Exercise requirements: Say how many lines of the records include the string "atoms". Nothing else belongs in the answer.

++++++

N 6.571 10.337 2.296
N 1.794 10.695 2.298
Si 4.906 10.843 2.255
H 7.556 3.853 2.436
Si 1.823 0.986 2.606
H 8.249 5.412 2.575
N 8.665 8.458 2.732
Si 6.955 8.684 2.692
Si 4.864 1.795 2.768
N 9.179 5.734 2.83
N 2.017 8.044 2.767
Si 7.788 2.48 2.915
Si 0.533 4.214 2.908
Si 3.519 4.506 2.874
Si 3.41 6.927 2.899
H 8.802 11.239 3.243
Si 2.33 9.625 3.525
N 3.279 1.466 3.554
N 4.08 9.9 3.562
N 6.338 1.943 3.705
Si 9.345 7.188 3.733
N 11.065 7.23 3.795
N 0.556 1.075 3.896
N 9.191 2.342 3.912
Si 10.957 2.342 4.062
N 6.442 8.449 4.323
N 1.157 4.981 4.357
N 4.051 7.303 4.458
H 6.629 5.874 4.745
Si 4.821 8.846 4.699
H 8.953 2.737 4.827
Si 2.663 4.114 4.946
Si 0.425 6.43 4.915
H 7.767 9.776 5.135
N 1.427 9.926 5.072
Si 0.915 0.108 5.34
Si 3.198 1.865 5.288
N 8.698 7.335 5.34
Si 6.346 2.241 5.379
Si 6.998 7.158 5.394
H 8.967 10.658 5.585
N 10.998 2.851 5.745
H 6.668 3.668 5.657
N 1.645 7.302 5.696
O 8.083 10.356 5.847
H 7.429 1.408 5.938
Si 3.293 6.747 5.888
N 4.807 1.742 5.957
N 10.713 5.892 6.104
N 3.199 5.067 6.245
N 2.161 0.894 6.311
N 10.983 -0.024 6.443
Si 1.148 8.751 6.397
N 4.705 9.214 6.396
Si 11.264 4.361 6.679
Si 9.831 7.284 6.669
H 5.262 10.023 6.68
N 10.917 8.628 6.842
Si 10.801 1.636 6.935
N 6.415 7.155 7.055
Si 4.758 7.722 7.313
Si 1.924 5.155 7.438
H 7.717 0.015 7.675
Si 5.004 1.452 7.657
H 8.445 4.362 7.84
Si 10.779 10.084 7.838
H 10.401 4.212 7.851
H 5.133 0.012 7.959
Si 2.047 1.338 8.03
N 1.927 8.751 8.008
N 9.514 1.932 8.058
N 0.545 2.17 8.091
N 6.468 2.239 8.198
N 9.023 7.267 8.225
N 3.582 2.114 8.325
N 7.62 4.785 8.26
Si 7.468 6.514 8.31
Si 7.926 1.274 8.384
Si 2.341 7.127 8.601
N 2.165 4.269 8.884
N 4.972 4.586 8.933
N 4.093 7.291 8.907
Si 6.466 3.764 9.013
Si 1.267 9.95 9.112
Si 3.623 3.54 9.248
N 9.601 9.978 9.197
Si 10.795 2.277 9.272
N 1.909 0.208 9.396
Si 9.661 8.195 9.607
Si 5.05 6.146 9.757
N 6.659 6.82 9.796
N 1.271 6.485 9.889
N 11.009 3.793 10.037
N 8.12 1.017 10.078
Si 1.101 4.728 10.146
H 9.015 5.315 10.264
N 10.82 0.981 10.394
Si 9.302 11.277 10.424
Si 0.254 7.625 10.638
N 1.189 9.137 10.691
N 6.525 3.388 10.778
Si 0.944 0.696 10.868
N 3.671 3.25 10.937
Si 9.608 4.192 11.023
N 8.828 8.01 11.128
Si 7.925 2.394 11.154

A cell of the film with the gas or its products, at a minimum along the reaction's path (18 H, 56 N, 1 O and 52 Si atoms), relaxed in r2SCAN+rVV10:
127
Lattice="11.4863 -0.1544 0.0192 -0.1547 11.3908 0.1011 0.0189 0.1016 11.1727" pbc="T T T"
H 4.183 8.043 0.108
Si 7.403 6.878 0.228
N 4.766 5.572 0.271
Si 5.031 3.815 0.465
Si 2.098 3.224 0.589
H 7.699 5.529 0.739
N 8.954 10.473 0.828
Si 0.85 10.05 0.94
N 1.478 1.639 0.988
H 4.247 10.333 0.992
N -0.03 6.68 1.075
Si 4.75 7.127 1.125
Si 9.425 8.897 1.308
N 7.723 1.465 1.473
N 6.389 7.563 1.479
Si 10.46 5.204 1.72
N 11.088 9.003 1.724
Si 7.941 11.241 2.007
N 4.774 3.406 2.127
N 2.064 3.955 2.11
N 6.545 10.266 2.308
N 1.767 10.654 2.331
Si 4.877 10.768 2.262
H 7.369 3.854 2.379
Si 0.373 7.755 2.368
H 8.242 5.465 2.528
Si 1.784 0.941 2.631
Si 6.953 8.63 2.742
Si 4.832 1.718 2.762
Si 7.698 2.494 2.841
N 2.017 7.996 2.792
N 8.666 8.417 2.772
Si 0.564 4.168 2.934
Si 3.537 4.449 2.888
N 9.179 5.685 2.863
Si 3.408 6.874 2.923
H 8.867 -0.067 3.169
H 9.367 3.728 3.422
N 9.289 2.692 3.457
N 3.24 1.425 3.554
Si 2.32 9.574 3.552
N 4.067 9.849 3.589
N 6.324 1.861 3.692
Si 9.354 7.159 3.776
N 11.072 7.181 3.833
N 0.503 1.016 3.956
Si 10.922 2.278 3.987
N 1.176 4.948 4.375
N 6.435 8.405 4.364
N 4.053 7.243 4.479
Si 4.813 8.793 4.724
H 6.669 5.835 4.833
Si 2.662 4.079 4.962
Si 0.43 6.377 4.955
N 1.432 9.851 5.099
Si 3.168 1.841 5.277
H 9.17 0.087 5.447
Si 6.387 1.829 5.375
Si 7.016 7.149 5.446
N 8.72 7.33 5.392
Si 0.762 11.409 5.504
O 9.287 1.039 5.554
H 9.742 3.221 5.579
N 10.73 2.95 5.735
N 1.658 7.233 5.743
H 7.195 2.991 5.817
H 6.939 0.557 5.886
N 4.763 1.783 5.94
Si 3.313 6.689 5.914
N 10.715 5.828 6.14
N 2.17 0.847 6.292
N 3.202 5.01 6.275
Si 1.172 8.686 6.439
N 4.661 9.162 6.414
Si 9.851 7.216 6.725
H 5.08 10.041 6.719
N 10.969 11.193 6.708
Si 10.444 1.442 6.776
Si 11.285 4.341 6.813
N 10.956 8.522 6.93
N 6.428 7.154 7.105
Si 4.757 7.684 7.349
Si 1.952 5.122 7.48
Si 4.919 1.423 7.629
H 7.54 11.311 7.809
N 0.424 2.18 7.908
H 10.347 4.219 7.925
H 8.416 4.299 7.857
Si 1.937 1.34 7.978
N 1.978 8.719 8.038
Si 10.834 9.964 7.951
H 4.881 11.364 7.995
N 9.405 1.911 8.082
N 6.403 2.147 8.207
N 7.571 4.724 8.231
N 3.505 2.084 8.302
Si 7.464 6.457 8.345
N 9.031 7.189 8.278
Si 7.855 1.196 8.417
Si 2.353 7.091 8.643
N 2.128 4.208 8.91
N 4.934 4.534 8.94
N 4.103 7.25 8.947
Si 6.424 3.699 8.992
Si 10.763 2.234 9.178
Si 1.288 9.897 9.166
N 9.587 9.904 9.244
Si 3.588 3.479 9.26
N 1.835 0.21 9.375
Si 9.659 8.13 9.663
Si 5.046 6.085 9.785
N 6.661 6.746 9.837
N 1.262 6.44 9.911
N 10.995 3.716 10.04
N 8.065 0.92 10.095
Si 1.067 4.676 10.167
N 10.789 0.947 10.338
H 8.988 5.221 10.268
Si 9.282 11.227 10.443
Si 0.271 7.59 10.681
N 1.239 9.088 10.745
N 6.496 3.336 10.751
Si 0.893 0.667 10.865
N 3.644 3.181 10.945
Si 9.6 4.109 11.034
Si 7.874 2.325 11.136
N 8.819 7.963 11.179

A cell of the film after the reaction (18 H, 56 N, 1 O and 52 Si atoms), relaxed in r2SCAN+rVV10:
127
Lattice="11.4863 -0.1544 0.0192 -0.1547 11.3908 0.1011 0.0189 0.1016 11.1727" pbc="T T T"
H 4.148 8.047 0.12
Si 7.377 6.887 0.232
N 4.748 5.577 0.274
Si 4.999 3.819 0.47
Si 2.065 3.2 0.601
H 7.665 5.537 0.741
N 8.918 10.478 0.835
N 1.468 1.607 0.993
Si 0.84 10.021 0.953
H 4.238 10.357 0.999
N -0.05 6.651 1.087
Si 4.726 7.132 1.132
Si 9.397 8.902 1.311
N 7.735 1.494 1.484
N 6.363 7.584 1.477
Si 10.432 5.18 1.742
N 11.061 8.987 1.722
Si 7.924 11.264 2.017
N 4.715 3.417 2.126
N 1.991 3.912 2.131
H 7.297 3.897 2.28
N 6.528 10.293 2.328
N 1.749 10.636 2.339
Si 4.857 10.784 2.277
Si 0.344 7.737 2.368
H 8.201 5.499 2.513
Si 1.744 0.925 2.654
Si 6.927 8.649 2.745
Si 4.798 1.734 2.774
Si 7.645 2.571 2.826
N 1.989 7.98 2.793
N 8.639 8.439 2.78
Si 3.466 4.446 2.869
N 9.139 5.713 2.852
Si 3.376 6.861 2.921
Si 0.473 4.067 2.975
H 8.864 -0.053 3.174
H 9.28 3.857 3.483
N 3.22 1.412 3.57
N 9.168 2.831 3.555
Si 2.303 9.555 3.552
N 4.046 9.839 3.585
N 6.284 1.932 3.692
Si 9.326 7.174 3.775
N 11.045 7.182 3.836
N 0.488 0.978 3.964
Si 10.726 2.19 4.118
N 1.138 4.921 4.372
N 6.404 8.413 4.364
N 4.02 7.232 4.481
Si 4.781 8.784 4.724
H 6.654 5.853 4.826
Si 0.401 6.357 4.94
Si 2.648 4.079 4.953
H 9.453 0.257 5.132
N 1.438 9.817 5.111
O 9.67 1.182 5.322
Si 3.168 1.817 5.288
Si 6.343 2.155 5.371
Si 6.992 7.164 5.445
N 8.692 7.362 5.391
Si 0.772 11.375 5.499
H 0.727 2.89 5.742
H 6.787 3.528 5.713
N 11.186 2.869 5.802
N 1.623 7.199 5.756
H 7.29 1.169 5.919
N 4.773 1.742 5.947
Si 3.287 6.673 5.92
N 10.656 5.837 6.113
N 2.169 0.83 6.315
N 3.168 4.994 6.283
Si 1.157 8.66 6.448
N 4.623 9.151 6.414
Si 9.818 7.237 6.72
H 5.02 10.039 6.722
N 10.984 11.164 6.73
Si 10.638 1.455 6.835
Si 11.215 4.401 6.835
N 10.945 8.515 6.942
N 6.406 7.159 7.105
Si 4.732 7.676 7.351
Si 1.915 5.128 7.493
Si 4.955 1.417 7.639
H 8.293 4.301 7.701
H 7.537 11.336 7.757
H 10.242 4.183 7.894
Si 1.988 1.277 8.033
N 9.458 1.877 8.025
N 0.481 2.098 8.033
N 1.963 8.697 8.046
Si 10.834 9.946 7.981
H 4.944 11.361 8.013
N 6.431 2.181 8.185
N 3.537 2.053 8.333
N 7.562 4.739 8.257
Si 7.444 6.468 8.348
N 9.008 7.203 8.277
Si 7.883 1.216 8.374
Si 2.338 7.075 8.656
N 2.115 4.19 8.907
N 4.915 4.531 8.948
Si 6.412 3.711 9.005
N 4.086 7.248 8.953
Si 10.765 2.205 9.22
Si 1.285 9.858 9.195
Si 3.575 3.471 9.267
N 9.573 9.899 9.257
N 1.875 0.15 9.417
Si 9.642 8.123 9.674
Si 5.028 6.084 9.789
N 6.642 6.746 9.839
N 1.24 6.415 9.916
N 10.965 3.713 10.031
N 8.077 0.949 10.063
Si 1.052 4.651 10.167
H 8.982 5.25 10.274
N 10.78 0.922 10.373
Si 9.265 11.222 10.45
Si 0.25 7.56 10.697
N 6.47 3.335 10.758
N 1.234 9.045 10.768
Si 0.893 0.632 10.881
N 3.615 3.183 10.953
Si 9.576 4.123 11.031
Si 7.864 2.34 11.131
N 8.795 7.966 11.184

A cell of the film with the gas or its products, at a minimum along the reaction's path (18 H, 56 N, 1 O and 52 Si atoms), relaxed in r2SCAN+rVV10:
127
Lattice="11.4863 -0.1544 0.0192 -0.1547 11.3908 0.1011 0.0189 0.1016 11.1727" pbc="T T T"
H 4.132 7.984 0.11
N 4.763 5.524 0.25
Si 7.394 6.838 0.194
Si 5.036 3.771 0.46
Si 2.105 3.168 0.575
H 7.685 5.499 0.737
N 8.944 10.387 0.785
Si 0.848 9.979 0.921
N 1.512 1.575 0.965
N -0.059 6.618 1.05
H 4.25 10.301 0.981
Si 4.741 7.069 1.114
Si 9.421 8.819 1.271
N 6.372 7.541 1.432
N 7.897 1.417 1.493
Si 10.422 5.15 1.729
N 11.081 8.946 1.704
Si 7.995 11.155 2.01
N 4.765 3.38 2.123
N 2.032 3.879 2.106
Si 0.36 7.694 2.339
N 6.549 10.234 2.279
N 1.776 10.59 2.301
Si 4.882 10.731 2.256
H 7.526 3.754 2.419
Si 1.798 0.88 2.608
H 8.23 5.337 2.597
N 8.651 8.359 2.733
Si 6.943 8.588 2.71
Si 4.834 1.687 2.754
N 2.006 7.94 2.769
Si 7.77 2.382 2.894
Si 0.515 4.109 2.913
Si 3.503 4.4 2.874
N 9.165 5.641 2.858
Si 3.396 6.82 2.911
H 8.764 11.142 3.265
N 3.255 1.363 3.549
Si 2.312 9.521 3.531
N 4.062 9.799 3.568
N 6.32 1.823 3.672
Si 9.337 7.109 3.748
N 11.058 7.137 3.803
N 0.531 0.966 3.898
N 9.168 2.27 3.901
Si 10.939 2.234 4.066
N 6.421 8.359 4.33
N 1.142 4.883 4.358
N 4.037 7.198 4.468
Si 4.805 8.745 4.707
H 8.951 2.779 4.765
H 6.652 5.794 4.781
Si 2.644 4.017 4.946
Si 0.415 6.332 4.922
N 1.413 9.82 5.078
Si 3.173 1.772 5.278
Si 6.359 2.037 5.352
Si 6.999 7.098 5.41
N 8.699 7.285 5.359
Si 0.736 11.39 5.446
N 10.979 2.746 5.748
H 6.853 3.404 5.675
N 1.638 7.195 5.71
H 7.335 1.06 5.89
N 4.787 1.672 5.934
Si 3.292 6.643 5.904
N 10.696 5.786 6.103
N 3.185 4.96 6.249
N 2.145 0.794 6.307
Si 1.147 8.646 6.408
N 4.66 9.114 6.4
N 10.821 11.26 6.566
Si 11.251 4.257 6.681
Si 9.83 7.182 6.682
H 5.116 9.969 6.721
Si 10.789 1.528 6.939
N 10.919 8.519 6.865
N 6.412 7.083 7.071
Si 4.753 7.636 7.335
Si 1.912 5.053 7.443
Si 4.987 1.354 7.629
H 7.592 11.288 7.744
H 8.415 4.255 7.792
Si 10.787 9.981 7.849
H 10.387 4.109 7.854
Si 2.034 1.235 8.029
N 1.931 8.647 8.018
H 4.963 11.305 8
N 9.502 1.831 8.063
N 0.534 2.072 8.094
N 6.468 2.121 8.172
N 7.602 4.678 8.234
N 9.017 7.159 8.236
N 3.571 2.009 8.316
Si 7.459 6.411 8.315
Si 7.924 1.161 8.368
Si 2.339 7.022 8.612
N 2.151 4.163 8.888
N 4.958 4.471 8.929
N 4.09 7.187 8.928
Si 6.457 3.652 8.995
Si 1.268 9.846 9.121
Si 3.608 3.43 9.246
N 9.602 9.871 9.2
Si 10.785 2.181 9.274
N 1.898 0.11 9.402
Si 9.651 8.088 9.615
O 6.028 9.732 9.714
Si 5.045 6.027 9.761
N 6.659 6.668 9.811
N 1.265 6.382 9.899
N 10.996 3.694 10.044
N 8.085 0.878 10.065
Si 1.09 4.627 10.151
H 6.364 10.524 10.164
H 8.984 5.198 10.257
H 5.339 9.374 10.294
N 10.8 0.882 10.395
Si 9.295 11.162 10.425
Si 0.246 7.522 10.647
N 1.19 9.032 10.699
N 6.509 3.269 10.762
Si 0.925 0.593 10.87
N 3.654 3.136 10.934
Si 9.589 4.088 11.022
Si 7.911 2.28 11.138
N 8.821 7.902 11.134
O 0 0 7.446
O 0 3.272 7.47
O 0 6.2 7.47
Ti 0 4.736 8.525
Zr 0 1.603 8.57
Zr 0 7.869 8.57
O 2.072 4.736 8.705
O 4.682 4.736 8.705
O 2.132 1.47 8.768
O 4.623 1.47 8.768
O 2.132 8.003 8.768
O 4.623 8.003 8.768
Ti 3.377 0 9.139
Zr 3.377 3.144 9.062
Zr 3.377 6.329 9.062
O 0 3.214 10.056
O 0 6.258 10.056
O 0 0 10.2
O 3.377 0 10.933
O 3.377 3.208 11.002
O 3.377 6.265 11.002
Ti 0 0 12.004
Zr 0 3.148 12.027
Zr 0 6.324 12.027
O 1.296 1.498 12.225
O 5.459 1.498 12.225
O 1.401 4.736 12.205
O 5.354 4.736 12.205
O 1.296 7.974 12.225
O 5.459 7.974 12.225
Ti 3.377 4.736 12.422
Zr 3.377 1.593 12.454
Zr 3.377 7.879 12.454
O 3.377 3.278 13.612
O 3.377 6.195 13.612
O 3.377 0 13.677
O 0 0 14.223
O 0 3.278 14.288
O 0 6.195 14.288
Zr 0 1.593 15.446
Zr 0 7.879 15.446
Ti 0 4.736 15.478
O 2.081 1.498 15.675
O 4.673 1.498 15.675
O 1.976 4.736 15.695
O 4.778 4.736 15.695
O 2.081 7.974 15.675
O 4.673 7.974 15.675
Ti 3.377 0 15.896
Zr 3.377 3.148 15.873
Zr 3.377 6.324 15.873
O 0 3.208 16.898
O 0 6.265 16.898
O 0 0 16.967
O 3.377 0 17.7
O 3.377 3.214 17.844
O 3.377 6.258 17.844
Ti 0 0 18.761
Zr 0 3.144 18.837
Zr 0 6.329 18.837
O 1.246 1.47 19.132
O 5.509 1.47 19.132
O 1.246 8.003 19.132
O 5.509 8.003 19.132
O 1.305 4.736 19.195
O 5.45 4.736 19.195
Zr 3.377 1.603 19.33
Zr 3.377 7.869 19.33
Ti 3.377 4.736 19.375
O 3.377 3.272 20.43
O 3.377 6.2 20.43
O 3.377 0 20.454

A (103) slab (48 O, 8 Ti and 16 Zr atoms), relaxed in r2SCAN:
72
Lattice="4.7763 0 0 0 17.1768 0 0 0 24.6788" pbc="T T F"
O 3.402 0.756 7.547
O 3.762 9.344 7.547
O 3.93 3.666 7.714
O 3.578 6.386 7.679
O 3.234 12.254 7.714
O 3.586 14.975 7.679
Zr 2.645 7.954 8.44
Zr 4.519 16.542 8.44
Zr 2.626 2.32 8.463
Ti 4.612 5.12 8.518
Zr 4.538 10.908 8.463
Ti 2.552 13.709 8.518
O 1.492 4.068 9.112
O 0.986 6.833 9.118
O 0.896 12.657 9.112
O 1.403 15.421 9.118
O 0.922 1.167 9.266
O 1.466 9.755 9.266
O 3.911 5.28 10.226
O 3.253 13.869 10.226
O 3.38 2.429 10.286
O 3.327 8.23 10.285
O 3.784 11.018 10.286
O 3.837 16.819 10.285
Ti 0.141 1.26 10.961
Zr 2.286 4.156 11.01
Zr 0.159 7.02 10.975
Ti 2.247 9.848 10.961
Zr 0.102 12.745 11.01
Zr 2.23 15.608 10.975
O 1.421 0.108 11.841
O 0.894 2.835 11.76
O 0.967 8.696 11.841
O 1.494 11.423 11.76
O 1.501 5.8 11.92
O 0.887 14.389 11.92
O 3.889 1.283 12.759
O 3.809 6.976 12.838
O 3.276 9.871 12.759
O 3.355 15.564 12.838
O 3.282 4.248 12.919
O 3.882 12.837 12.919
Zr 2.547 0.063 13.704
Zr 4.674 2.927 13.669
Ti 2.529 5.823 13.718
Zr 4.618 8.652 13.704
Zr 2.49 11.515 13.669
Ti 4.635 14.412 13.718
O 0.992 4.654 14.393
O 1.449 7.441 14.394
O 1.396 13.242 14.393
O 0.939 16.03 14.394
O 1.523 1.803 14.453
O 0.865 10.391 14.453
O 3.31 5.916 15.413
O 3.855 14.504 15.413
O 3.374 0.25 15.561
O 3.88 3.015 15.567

++++++

Answer to this problem: 4